• Requirement:
Among the lines below, copy exactly those from the one with "TaN(10-10) [P-6m2]/CuAl(001) interface" through the one with "F-43m GaSb(111)B on", counting both ends.

*** Opening of Records for the task ***

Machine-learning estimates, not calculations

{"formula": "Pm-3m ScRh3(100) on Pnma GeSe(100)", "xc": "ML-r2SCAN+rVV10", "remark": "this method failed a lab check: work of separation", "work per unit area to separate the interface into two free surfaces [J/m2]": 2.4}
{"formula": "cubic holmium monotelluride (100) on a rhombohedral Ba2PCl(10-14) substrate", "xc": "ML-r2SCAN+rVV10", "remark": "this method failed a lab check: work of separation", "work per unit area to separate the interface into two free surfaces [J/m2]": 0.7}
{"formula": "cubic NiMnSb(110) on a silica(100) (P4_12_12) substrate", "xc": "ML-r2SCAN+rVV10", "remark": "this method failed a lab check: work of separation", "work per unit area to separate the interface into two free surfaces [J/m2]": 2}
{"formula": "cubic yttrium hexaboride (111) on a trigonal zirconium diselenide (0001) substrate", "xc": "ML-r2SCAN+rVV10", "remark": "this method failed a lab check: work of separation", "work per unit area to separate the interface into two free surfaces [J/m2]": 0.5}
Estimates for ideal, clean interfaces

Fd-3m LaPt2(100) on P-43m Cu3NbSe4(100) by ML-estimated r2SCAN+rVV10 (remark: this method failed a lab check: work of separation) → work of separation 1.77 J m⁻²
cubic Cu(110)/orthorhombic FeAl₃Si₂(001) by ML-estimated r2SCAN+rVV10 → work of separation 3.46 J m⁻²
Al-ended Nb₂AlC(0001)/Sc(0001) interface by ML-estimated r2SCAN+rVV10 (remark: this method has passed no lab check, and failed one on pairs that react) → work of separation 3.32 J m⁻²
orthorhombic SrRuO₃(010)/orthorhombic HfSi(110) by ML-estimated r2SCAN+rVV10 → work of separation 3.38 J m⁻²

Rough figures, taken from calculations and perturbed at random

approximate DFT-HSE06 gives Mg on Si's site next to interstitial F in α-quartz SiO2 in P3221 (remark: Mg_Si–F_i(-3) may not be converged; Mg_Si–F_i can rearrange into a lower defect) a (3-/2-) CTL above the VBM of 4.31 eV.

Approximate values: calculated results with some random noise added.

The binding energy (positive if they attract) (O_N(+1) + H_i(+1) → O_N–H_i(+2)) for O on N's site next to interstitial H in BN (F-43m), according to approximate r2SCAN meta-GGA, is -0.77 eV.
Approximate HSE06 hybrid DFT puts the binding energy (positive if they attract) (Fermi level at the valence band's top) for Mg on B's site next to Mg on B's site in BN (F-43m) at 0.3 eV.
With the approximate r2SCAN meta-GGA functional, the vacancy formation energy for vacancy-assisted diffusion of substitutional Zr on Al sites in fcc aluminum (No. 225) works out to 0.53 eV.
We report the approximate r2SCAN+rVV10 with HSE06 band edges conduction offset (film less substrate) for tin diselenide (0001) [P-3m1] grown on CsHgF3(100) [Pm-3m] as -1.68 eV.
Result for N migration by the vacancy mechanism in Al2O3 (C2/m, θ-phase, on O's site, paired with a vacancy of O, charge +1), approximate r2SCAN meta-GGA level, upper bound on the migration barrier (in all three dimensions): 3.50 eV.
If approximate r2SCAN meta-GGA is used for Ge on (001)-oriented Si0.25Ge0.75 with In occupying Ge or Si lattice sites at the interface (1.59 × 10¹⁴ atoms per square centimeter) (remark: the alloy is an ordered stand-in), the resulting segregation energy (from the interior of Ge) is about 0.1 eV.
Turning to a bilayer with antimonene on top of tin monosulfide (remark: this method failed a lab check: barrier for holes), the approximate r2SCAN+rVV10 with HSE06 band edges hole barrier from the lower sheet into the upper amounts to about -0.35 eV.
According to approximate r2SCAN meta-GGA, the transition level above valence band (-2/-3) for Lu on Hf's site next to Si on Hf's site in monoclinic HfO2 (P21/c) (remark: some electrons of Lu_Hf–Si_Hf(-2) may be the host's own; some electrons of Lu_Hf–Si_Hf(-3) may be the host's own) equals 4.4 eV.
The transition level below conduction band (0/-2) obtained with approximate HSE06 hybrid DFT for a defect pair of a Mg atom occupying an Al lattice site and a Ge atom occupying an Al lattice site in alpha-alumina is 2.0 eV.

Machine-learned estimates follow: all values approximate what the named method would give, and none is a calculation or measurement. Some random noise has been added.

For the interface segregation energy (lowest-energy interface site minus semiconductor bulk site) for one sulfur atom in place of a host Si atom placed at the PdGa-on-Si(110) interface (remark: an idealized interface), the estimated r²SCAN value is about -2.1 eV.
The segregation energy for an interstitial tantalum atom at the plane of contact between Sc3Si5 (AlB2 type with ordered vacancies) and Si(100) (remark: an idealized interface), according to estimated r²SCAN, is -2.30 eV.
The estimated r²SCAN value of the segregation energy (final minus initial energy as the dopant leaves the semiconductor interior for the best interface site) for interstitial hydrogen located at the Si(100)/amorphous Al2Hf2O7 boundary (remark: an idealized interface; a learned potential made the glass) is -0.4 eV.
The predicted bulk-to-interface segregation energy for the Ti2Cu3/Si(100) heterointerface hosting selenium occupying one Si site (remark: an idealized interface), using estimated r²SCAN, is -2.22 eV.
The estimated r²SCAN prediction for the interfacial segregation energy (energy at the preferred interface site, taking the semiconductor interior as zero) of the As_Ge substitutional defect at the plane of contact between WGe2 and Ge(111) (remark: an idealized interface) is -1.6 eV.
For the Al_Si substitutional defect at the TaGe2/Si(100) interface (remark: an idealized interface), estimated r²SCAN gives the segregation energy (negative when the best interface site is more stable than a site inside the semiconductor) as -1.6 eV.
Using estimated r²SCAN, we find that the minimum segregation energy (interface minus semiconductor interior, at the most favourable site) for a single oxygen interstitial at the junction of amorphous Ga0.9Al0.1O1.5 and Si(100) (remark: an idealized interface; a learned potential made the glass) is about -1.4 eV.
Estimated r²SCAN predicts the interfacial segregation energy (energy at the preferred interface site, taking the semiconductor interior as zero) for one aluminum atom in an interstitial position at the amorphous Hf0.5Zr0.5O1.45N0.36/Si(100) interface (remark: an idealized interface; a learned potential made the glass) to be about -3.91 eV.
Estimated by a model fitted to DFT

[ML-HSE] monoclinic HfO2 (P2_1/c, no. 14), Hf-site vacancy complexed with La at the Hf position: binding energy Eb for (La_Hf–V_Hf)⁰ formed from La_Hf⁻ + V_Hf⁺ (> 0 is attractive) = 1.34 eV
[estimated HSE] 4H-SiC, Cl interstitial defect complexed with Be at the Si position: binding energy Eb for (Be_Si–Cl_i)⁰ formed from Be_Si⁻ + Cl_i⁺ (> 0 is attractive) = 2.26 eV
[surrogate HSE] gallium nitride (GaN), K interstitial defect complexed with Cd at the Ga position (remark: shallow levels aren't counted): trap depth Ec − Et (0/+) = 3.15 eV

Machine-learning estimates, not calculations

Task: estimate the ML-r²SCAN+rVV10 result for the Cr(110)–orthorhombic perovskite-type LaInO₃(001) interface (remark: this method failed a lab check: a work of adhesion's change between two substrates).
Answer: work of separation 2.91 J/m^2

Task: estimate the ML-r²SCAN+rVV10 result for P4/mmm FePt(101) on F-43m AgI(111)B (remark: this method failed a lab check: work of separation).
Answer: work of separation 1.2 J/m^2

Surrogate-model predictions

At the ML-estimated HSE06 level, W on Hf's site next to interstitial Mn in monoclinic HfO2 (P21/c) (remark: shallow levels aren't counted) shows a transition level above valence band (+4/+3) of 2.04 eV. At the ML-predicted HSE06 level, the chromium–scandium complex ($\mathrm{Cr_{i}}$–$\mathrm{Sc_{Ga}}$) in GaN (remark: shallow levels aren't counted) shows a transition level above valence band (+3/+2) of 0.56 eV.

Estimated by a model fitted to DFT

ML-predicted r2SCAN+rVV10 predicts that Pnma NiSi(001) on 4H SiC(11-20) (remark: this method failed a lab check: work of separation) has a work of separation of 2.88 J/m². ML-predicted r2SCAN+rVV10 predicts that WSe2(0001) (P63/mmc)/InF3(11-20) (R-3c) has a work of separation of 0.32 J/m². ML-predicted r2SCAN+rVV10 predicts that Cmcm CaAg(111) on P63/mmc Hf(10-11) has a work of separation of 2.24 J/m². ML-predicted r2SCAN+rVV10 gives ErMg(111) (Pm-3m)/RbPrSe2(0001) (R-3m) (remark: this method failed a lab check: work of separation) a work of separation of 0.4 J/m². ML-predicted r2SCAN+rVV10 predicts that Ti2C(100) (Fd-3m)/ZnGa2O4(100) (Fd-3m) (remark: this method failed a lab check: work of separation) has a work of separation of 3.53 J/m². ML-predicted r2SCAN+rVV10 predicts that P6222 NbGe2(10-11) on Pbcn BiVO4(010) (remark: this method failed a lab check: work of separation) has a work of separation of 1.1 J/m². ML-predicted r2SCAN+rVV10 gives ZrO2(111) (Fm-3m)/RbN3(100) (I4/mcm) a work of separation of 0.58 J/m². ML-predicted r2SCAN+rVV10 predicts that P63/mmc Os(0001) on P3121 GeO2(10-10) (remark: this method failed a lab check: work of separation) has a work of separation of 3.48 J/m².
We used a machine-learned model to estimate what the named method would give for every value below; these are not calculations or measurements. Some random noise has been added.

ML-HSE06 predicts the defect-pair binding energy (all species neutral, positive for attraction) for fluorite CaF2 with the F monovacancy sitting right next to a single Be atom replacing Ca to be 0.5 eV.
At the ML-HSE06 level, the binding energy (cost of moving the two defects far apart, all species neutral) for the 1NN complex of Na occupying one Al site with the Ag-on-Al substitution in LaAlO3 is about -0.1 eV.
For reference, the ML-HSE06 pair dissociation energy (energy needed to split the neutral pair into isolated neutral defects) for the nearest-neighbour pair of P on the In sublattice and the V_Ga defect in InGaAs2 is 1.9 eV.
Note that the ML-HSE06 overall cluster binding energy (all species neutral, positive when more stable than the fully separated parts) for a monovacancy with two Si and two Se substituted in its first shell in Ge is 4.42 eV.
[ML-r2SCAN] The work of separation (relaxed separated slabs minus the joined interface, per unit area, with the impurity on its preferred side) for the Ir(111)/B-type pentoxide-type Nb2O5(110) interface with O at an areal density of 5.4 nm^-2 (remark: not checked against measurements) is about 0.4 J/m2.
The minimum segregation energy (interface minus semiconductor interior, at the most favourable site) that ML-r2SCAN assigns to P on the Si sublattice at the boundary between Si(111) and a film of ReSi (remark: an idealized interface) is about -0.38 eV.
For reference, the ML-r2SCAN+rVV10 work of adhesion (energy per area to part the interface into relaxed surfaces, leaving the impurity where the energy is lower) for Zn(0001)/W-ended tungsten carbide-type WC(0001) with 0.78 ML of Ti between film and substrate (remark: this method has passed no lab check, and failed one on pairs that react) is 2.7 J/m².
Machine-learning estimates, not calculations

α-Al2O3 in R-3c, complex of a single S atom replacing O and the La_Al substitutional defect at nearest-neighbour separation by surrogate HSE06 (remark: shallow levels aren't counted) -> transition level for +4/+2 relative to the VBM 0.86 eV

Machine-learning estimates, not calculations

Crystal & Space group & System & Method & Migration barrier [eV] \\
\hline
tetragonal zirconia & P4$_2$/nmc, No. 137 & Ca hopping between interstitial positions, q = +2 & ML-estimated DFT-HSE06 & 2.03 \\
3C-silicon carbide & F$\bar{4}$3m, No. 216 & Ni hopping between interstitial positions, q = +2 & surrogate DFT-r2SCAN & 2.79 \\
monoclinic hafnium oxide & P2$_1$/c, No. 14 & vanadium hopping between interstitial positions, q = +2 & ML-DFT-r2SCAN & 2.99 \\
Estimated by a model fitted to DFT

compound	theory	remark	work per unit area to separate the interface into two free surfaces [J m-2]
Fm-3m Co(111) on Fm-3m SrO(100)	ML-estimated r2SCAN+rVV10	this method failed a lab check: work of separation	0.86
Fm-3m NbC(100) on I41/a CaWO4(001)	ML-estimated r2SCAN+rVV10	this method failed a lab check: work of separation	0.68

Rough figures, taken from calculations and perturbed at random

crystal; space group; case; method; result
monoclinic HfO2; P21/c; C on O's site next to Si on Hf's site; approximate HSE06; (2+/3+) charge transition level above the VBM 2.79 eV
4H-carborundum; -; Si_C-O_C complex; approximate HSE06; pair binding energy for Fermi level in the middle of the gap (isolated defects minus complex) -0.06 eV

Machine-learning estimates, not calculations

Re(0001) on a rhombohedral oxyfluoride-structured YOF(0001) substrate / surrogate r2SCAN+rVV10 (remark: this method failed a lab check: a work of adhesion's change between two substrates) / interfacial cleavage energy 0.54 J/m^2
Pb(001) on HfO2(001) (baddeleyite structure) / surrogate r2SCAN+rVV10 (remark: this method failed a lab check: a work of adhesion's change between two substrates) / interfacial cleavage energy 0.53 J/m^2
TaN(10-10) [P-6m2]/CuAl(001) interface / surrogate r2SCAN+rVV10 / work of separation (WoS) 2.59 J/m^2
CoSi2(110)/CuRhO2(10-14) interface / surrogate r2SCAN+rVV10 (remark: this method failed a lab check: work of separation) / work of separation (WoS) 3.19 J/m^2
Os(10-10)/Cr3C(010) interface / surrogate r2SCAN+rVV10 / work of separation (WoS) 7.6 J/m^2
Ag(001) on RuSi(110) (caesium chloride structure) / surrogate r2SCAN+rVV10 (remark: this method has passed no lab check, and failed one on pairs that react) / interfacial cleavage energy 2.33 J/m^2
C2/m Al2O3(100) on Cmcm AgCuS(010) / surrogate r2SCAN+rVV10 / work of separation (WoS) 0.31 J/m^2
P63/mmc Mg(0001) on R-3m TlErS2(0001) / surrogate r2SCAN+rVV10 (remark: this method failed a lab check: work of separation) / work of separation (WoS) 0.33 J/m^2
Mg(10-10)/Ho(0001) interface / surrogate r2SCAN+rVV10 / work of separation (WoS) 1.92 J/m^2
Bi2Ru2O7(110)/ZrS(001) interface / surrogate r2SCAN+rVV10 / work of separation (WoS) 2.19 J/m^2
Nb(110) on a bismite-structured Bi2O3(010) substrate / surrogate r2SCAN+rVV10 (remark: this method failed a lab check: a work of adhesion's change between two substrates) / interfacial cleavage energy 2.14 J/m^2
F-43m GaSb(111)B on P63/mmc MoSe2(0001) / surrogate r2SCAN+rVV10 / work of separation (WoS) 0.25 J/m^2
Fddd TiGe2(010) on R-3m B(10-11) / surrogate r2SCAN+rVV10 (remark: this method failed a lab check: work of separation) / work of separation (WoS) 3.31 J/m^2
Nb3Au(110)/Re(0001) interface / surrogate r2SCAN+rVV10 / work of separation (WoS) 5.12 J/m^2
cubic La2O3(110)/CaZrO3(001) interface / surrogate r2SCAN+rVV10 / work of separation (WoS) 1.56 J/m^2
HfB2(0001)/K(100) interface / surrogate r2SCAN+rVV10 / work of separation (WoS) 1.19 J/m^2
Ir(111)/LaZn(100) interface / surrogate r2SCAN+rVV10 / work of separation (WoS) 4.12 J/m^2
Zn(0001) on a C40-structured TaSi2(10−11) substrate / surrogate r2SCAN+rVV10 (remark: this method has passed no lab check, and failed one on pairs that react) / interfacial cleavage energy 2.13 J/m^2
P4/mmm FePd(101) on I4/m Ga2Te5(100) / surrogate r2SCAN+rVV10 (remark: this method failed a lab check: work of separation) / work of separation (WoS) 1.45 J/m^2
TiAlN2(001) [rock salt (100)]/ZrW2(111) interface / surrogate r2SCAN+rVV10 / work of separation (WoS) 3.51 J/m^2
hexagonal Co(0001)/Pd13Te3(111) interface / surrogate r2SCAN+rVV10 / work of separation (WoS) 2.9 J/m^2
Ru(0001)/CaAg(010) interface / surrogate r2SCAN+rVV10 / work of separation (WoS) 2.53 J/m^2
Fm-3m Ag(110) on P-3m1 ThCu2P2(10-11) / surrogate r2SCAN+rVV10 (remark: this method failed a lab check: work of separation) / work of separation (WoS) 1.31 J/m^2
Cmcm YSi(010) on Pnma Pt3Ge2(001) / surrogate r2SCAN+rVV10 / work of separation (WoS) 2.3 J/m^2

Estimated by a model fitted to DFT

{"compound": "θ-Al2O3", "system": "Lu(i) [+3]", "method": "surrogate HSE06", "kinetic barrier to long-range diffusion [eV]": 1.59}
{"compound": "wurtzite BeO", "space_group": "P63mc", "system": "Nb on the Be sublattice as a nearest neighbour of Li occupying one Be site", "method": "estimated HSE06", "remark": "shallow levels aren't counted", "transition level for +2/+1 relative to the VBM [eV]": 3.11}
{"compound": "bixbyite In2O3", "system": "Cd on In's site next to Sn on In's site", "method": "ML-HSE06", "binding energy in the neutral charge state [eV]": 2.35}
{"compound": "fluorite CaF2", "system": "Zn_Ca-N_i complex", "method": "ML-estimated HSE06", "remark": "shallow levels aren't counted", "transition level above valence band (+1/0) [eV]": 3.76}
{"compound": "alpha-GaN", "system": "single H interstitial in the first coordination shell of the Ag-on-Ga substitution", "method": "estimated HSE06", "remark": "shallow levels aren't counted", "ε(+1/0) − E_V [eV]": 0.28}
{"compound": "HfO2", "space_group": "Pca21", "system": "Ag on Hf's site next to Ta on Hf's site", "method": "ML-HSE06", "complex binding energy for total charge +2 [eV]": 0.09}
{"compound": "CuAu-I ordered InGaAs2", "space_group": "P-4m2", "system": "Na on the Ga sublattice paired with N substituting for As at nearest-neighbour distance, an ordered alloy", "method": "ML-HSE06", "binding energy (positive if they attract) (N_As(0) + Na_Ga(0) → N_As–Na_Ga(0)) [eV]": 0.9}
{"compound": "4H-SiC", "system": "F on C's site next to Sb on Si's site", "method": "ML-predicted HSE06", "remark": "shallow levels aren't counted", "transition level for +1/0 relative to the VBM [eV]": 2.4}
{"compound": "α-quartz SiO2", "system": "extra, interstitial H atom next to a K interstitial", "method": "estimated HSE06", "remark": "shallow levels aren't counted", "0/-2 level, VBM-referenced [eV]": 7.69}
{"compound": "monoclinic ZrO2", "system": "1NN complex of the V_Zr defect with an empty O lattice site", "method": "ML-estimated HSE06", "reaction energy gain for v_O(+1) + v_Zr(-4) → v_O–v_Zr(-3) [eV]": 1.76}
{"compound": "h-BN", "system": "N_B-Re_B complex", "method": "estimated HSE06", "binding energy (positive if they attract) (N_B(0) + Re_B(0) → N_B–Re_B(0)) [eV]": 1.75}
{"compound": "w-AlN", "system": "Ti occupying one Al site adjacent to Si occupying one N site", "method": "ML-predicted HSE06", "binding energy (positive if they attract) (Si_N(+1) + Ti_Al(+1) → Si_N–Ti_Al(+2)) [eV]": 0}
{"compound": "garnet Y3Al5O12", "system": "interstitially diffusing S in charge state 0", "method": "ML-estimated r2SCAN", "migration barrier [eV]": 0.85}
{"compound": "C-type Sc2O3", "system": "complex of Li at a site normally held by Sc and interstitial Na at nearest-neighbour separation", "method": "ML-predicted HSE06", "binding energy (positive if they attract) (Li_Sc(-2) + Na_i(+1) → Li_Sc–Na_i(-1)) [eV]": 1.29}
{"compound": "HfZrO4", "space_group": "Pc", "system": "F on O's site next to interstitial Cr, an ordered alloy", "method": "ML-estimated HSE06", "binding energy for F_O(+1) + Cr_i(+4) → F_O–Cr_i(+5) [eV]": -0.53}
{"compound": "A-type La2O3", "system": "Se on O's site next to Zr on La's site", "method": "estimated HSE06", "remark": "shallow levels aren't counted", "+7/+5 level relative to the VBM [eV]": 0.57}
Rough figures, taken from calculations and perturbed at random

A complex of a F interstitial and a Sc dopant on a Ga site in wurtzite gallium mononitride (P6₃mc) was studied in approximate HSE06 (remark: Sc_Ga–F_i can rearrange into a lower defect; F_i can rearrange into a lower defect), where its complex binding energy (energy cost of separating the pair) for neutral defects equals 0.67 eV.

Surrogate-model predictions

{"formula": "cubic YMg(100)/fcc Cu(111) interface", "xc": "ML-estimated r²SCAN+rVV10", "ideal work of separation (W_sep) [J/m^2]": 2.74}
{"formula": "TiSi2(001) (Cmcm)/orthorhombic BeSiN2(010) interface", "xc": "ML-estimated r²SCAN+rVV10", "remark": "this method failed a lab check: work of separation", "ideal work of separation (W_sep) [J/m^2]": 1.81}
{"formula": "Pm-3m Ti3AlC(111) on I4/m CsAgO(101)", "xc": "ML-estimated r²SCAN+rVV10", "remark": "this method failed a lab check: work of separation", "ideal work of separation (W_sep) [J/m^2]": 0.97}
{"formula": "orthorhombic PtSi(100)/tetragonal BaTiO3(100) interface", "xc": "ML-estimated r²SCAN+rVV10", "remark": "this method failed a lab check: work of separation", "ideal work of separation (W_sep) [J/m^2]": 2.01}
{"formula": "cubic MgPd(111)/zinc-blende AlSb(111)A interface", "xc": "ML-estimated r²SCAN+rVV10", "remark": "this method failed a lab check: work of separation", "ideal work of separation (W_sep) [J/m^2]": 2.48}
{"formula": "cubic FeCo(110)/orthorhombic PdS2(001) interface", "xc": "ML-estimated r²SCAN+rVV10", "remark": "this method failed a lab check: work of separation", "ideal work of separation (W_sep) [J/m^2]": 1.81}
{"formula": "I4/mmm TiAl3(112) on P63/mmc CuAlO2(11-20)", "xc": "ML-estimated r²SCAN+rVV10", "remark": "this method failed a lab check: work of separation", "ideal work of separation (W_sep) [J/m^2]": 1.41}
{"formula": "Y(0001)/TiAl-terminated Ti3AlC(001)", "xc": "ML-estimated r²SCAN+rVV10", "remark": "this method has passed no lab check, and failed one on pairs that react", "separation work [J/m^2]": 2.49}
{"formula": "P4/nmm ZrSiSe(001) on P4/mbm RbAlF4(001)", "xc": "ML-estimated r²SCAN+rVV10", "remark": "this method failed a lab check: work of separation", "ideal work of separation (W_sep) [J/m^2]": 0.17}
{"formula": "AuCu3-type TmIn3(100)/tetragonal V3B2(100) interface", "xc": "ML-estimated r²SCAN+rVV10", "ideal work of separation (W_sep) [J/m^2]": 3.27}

*** Close of Records for the task ***

• Task result:
TaN(10-10) [P-6m2]/CuAl(001) interface / surrogate r2SCAN+rVV10 / work of separation (WoS) 2.59 J/m^2
CoSi2(110)/CuRhO2(10-14) interface / surrogate r2SCAN+rVV10 (remark: this method failed a lab check: work of separation) / work of separation (WoS) 3.19 J/m^2
Os(10-10)/Cr3C(010) interface / surrogate r2SCAN+rVV10 / work of separation (WoS) 7.6 J/m^2
Ag(001) on RuSi(110) (caesium chloride structure) / surrogate r2SCAN+rVV10 (remark: this method has passed no lab check, and failed one on pairs that react) / interfacial cleavage energy 2.33 J/m^2
C2/m Al2O3(100) on Cmcm AgCuS(010) / surrogate r2SCAN+rVV10 / work of separation (WoS) 0.31 J/m^2
P63/mmc Mg(0001) on R-3m TlErS2(0001) / surrogate r2SCAN+rVV10 (remark: this method failed a lab check: work of separation) / work of separation (WoS) 0.33 J/m^2
Mg(10-10)/Ho(0001) interface / surrogate r2SCAN+rVV10 / work of separation (WoS) 1.92 J/m^2
Bi2Ru2O7(110)/ZrS(001) interface / surrogate r2SCAN+rVV10 / work of separation (WoS) 2.19 J/m^2
Nb(110) on a bismite-structured Bi2O3(010) substrate / surrogate r2SCAN+rVV10 (remark: this method failed a lab check: a work of adhesion's change between two substrates) / interfacial cleavage energy 2.14 J/m^2
F-43m GaSb(111)B on P63/mmc MoSe2(0001) / surrogate r2SCAN+rVV10 / work of separation (WoS) 0.25 J/m^2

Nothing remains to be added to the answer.